TASK REQUIREMENTS: Word for word, transcribe all of the records.

RECORDS PROVIDED:

DFT results

When tetragonal Hf15 Li4 Mg1 N20 (space group P4/m) is calculated with DFT-r2SCAN, the optical transmission window width above the lowest-energy plasmon is 0.49 eV, the width of the hyperbolic energy window is 0.00 eV, the chroma in the L*a*b* color space is 42, the lightness index L* is 35, the CIELAB a* is 38 and the CIELAB b* is -18.

We ran r2SCAN+rVV10 on tetragonal As1 Cu1 H1 Sr1 (space group P4/nmm) and found that its optical transmission window width above the lowest-energy plasmon is 0.38 eV, its width of the hyperbolic energy window is 0.31 eV, its chroma in the L*a*b* color space is 6, its lightness index L* is 53, its CIELAB a* is -5 and its CIELAB b* is -2.

We ran DFT-r2SCAN on NaLi3Cu2Sn2 (space group I-42d) and found that its optical transmission window width above the lowest-energy plasmon is 0.42 eV, its width of the hyperbolic energy window is 0.00 eV, its chroma in the L*a*b* color space is 63, its lightness index L* is 51, its CIELAB a* is 60 and its CIELAB b* is -19.

We ran DFT-r2SCAN on monoclinic C1 N10 O6 Sc17 (space group C2/m) and found that its optical transmission window width above the lowest-energy plasmon is 0.40 eV, its chroma in the L*a*b* color space is 26, its CIELAB a* is 16, its minimum principal-axis plasma energy ħω_p,min is 3.92 eV, its ratio of the second-largest to the largest principal plasma energy is 0.82 and its integrated solar absorptance A_sol of an optically flat surface is 47 %.

When tetragonal Ba1 La1 O4 Pd2 (space group P4/mmm) is calculated with DFT-r2SCAN, the optical transmission window width above the lowest-energy plasmon is 0.00 eV, the width of the hyperbolic energy window is 0.99 eV, the chroma in the L*a*b* color space is 4, the lightness index L* is 52, the CIELAB a* is -1 and the CIELAB b* is 3.

We ran DFT-r2SCAN on monoclinic Mg1 N3 Zr2 (space group C2/c) and found that its optical transmission window width above the lowest-energy plasmon is 0.66 eV, its width of the hyperbolic energy window is 0.29 eV, its chroma in the L*a*b* color space is 33, its lightness index L* is 43, its CIELAB a* is 28 and its CIELAB b* is -18.

When tetragonal Ge1 Mg2 Pd2 Te1 (space group P-4m2) is calculated with r2SCAN+rVV10, the optical transmission window width above the lowest-energy plasmon is 0.00 eV, the width of the hyperbolic energy window is 0.00 eV, the chroma in the L*a*b* color space is 30, the lightness index L* is 60, the CIELAB a* is 30 and the CIELAB b* is 0.0.

We ran r2SCAN+rVV10 on orthorhombic Cu4 Ge4 Li1 Mg4 (space group Pmm2) and found that its optical transmission window width above the lowest-energy plasmon is 0.00 eV, its width of the hyperbolic energy window is 0.00 eV, its chroma in the L*a*b* color space is 19, its lightness index L* is 64, its CIELAB a* is -7 and its CIELAB b* is -18.

When Ba2SrC6F5 (space group P-6m2) is calculated with DFT-r2SCAN, the optical transmission window width above the lowest-energy plasmon is 1.43 eV, the width of the hyperbolic energy window is 1.88 eV, the chroma in the L*a*b* color space is 75, the lightness index L* is 60, the CIELAB a* is 34 and the CIELAB b* is 67.

We ran DFT-r2SCAN on rhombohedral Fe1 In1 O6 Sn2 (space group R3) and found that its optical transmission window width above the lowest-energy plasmon is 0.00 eV, its chroma in the L*a*b* color space is 15, its lightness index L* is 25, its CIELAB a* is 10, its CIELAB b* is -11 and its minimum principal-axis plasma energy ħω_p,min is 2.51 eV.

We ran DFT-r2SCAN on orthorhombic Ca1 Hf2 N4 Y1 (space group Imma) and found that its optical transmission window width above the lowest-energy plasmon is 0.92 eV, its width of the hyperbolic energy window is 0.00 eV, its chroma in the L*a*b* color space is 30, its lightness index L* is 33, its CIELAB a* is 1 and its CIELAB b* is -30.

We ran DFT-r2SCAN on cubic Al1 N8 Zr6 (space group Fm-3m) and found that its optical transmission window width above the lowest-energy plasmon is 0.26 eV, its width of the hyperbolic energy window is 0.00 eV, its chroma in the L*a*b* color space is 12, its lightness index L* is 39, its CIELAB a* is 1 and its CIELAB b* is -12.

RESPONSE AREA:
DFT results

When tetragonal Hf15 Li4 Mg1 N20 (space group P4/m) is calculated with DFT-r2SCAN, the optical transmission window width above the lowest-energy plasmon is 0.49 eV, the width of the hyperbolic energy window is 0.00 eV, the chroma in the L*a*b* color space is 42, the lightness index L* is 35, the CIELAB a* is 38 and the CIELAB b* is -18.

We ran r2SCAN+rVV10 on tetragonal As1 Cu1 H1 Sr1 (space group P4/nmm) and found that its optical transmission window width above the lowest-energy plasmon is 0.38 eV, its width of the hyperbolic energy window is 0.31 eV, its chroma in the L*a*b* color space is 6, its lightness index L* is 53, its CIELAB a* is -5 and its CIELAB b* is -2.

We ran DFT-r2SCAN on NaLi3Cu2Sn2 (space group I-42d) and found that its optical transmission window width above the lowest-energy plasmon is 0.42 eV, its width of the hyperbolic energy window is 0.00 eV, its chroma in the L*a*b* color space is 63, its lightness index L* is 51, its CIELAB a* is 60 and its CIELAB b* is -19.

We ran DFT-r2SCAN on monoclinic C1 N10 O6 Sc17 (space group C2/m) and found that its optical transmission window width above the lowest-energy plasmon is 0.40 eV, its chroma in the L*a*b* color space is 26, its CIELAB a* is 16, its minimum principal-axis plasma energy ħω_p,min is 3.92 eV, its ratio of the second-largest to the largest principal plasma energy is 0.82 and its integrated solar absorptance A_sol of an optically flat surface is 47 %.

When tetragonal Ba1 La1 O4 Pd2 (space group P4/mmm) is calculated with DFT-r2SCAN, the optical transmission window width above the lowest-energy plasmon is 0.00 eV, the width of the hyperbolic energy window is 0.99 eV, the chroma in the L*a*b* color space is 4, the lightness index L* is 52, the CIELAB a* is -1 and the CIELAB b* is 3.

We ran DFT-r2SCAN on monoclinic Mg1 N3 Zr2 (space group C2/c) and found that its optical transmission window width above the lowest-energy plasmon is 0.66 eV, its width of the hyperbolic energy window is 0.29 eV, its chroma in the L*a*b* color space is 33, its lightness index L* is 43, its CIELAB a* is 28 and its CIELAB b* is -18.

When tetragonal Ge1 Mg2 Pd2 Te1 (space group P-4m2) is calculated with r2SCAN+rVV10, the optical transmission window width above the lowest-energy plasmon is 0.00 eV, the width of the hyperbolic energy window is 0.00 eV, the chroma in the L*a*b* color space is 30, the lightness index L* is 60, the CIELAB a* is 30 and the CIELAB b* is 0.0.

We ran r2SCAN+rVV10 on orthorhombic Cu4 Ge4 Li1 Mg4 (space group Pmm2) and found that its optical transmission window width above the lowest-energy plasmon is 0.00 eV, its width of the hyperbolic energy window is 0.00 eV, its chroma in the L*a*b* color space is 19, its lightness index L* is 64, its CIELAB a* is -7 and its CIELAB b* is -18.

When Ba2SrC6F5 (space group P-6m2) is calculated with DFT-r2SCAN, the optical transmission window width above the lowest-energy plasmon is 1.43 eV, the width of the hyperbolic energy window is 1.88 eV, the chroma in the L*a*b* color space is 75, the lightness index L* is 60, the CIELAB a* is 34 and the CIELAB b* is 67.

We ran DFT-r2SCAN on rhombohedral Fe1 In1 O6 Sn2 (space group R3) and found that its optical transmission window width above the lowest-energy plasmon is 0.00 eV, its chroma in the L*a*b* color space is 15, its lightness index L* is 25, its CIELAB a* is 10, its CIELAB b* is -11 and its minimum principal-axis plasma energy ħω_p,min is 2.51 eV.

We ran DFT-r2SCAN on orthorhombic Ca1 Hf2 N4 Y1 (space group Imma) and found that its optical transmission window width above the lowest-energy plasmon is 0.92 eV, its width of the hyperbolic energy window is 0.00 eV, its chroma in the L*a*b* color space is 30, its lightness index L* is 33, its CIELAB a* is 1 and its CIELAB b* is -30.

We ran DFT-r2SCAN on cubic Al1 N8 Zr6 (space group Fm-3m) and found that its optical transmission window width above the lowest-energy plasmon is 0.26 eV, its width of the hyperbolic energy window is 0.00 eV, its chroma in the L*a*b* color space is 12, its lightness index L* is 39, its CIELAB a* is 1 and its CIELAB b* is -12.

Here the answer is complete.